Print the listing once more, exactly as it stands.

BEGIN

First-principles data

Sr4Cu3ScO8 in P4/mnc, no. 128 was studied in r2SCAN, where its calculated least direct gap equals 0.90 eV.
Within r2SCAN+U, Fe2F7 in I4/mmm, no. 139 is found to have a calculated least direct gap of 0.57 eV.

First-principles data

Q: What does HSE06 give for GaAlO3 (space group Pna21)?
A: The volume is 9.5 Å³ per atom.

Q: What does r2SCAN+U give for WAs2O7 (space group C2)?
A: The bulk modulus K is 26 GPa.

Q: What does PBEsol give for CuIn31P31I (space group R3m)?
A: The shear modulus μ is 31 GPa and the Young's modulus is 80 GPa.

Q: What does HSE06+D3 give for TlAuS2 (space group P42/m)?
A: The computed energy band gap is 2.47 eV.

END

__WRITTEN SOLUTION__.
First-principles data

Sr4Cu3ScO8 in P4/mnc, no. 128 was studied in r2SCAN, where its calculated least direct gap equals 0.90 eV.
Within r2SCAN+U, Fe2F7 in I4/mmm, no. 139 is found to have a calculated least direct gap of 0.57 eV.

First-principles data

Q: What does HSE06 give for GaAlO3 (space group Pna21)?
A: The volume is 9.5 Å³ per atom.

Q: What does r2SCAN+U give for WAs2O7 (space group C2)?
A: The bulk modulus K is 26 GPa.

Q: What does PBEsol give for CuIn31P31I (space group R3m)?
A: The shear modulus μ is 31 GPa and the Young's modulus is 80 GPa.

Q: What does HSE06+D3 give for TlAuS2 (space group P42/m)?
A: The computed energy band gap is 2.47 eV.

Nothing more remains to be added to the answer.